### WHAT YOU ARE ASKED TO DO
Set out the records again, keeping every word as it is.

___

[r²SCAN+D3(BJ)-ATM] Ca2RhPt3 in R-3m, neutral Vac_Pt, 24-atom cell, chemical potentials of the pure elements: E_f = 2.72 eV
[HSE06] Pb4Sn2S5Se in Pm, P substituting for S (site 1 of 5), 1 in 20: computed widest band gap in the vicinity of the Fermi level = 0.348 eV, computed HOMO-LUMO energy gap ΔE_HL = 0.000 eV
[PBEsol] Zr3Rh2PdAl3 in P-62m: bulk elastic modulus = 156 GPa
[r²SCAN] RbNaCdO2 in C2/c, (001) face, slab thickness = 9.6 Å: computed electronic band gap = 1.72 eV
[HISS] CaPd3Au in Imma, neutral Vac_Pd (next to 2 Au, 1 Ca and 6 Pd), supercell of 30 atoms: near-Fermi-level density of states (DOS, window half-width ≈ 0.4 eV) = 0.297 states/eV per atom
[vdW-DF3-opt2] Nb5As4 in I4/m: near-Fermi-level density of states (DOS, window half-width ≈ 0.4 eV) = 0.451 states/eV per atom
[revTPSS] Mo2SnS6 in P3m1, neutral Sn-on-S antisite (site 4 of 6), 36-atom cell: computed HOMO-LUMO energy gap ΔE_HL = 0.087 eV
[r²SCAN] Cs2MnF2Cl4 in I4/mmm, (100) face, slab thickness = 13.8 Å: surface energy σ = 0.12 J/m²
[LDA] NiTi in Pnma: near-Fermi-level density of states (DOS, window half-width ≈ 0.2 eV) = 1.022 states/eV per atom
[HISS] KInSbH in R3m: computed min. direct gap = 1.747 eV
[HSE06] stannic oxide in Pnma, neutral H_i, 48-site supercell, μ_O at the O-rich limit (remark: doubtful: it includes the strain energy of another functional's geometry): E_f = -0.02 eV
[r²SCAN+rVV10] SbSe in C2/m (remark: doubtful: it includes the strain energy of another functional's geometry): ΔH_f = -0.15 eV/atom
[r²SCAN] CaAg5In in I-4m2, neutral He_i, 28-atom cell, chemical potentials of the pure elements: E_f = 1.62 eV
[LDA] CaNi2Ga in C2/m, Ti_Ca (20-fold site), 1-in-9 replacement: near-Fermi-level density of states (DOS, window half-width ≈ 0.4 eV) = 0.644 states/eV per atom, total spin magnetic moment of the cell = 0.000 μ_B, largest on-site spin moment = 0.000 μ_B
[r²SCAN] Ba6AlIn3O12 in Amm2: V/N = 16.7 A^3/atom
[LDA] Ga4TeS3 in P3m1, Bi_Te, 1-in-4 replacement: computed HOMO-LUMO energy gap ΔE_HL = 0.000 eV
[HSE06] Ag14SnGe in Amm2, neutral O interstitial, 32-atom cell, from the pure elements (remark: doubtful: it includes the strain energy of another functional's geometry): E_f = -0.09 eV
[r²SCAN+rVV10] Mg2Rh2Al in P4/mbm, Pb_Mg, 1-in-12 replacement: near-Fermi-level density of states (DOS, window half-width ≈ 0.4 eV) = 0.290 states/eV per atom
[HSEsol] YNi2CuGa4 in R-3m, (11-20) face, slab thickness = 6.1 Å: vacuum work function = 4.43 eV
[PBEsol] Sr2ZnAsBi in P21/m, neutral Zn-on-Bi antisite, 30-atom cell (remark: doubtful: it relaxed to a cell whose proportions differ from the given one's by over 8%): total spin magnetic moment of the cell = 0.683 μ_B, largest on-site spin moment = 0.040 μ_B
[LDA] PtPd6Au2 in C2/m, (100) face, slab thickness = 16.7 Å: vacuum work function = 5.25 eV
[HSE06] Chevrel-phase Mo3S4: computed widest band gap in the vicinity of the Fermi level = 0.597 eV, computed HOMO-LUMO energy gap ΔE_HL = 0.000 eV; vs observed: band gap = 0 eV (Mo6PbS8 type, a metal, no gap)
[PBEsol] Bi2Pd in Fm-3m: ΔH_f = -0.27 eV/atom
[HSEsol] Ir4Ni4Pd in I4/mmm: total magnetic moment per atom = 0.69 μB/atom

___

### REPLY TO THE TASK
[r²SCAN+D3(BJ)-ATM] Ca2RhPt3 in R-3m, neutral Vac_Pt, 24-atom cell, chemical potentials of the pure elements: E_f = 2.72 eV
[HSE06] Pb4Sn2S5Se in Pm, P substituting for S (site 1 of 5), 1 in 20: computed widest band gap in the vicinity of the Fermi level = 0.348 eV, computed HOMO-LUMO energy gap ΔE_HL = 0.000 eV
[PBEsol] Zr3Rh2PdAl3 in P-62m: bulk elastic modulus = 156 GPa
[r²SCAN] RbNaCdO2 in C2/c, (001) face, slab thickness = 9.6 Å: computed electronic band gap = 1.72 eV
[HISS] CaPd3Au in Imma, neutral Vac_Pd (next to 2 Au, 1 Ca and 6 Pd), supercell of 30 atoms: near-Fermi-level density of states (DOS, window half-width ≈ 0.4 eV) = 0.297 states/eV per atom
[vdW-DF3-opt2] Nb5As4 in I4/m: near-Fermi-level density of states (DOS, window half-width ≈ 0.4 eV) = 0.451 states/eV per atom
[revTPSS] Mo2SnS6 in P3m1, neutral Sn-on-S antisite (site 4 of 6), 36-atom cell: computed HOMO-LUMO energy gap ΔE_HL = 0.087 eV
[r²SCAN] Cs2MnF2Cl4 in I4/mmm, (100) face, slab thickness = 13.8 Å: surface energy σ = 0.12 J/m²
[LDA] NiTi in Pnma: near-Fermi-level density of states (DOS, window half-width ≈ 0.2 eV) = 1.022 states/eV per atom
[HISS] KInSbH in R3m: computed min. direct gap = 1.747 eV
[HSE06] stannic oxide in Pnma, neutral H_i, 48-site supercell, μ_O at the O-rich limit (remark: doubtful: it includes the strain energy of another functional's geometry): E_f = -0.02 eV
[r²SCAN+rVV10] SbSe in C2/m (remark: doubtful: it includes the strain energy of another functional's geometry): ΔH_f = -0.15 eV/atom
[r²SCAN] CaAg5In in I-4m2, neutral He_i, 28-atom cell, chemical potentials of the pure elements: E_f = 1.62 eV
[LDA] CaNi2Ga in C2/m, Ti_Ca (20-fold site), 1-in-9 replacement: near-Fermi-level density of states (DOS, window half-width ≈ 0.4 eV) = 0.644 states/eV per atom, total spin magnetic moment of the cell = 0.000 μ_B, largest on-site spin moment = 0.000 μ_B
[r²SCAN] Ba6AlIn3O12 in Amm2: V/N = 16.7 A^3/atom
[LDA] Ga4TeS3 in P3m1, Bi_Te, 1-in-4 replacement: computed HOMO-LUMO energy gap ΔE_HL = 0.000 eV
[HSE06] Ag14SnGe in Amm2, neutral O interstitial, 32-atom cell, from the pure elements (remark: doubtful: it includes the strain energy of another functional's geometry): E_f = -0.09 eV
[r²SCAN+rVV10] Mg2Rh2Al in P4/mbm, Pb_Mg, 1-in-12 replacement: near-Fermi-level density of states (DOS, window half-width ≈ 0.4 eV) = 0.290 states/eV per atom
[HSEsol] YNi2CuGa4 in R-3m, (11-20) face, slab thickness = 6.1 Å: vacuum work function = 4.43 eV
[PBEsol] Sr2ZnAsBi in P21/m, neutral Zn-on-Bi antisite, 30-atom cell (remark: doubtful: it relaxed to a cell whose proportions differ from the given one's by over 8%): total spin magnetic moment of the cell = 0.683 μ_B, largest on-site spin moment = 0.040 μ_B
[LDA] PtPd6Au2 in C2/m, (100) face, slab thickness = 16.7 Å: vacuum work function = 5.25 eV
[HSE06] Chevrel-phase Mo3S4: computed widest band gap in the vicinity of the Fermi level = 0.597 eV, computed HOMO-LUMO energy gap ΔE_HL = 0.000 eV; vs observed: band gap = 0 eV (Mo6PbS8 type, a metal, no gap)
[PBEsol] Bi2Pd in Fm-3m: ΔH_f = -0.27 eV/atom
[HSEsol] Ir4Ni4Pd in I4/mmm: total magnetic moment per atom = 0.69 μB/atom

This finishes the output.